Activity | The listing below holds a line with "binding energy (Fermi" and a later line with "Estimated by a model fitted to DFT". Write out those two lines and every line between them, exactly, and nothing else.

Materials provided |

+++

Machine-learning estimates, not calculations

## monoclinic HfO2, complex of substitutional Lu on the Hf sublattice and a vacant Hf site
estimated HSE06 results
binding energy (positive if they attract) (Lu_Hf(-1) + v_Hf(-4) → Lu_Hf–v_Hf(-5)): -0.67 eV

## silicon, interstitial Co next to interstitial Na
ML-predicted HSE06 results
binding energy (Fermi level at mid-gap): -0.28 eV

Estimated by a model fitted to DFT

With ML-estimated hybrid DFT (HSE06), we obtain for the Cr$_{\mathrm{i}}$–Cr$_{\mathrm{i}}$ complex in Ge (germanium) (remark: shallow levels aren't counted) an E(+2/+1) - E$_{VBM}$ of 0.34 eV. With ML-predicted DFT (r2SCAN), we obtain for vacancy-mediated W diffusion on the Sn sublattice in SnO$_{2}$ (tin(IV) oxide) [P4$_{2}$/mnm] (rutile, triply negative) a migration barrier of 3.76 eV. With ML-estimated hybrid DFT (HSE06), we obtain for interstitial F next to interstitial Fe in diamond cubic Si [Fd-3m] (remark: shallow levels aren't counted) an E(+1/0) - E$_{VBM}$ of 0.33 eV. With ML-estimated hybrid DFT (HSE06), we obtain for the K$_{\mathrm{i}}$–Ge$_{\mathrm{C}}$ complex in diamond (carbon) (remark: shallow levels aren't counted) an E(+1/-1) - E$_{VBM}$ of 5.26 eV.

+++

Solution to the problem |
binding energy (Fermi level at mid-gap): -0.28 eV

Estimated by a model fitted to DFT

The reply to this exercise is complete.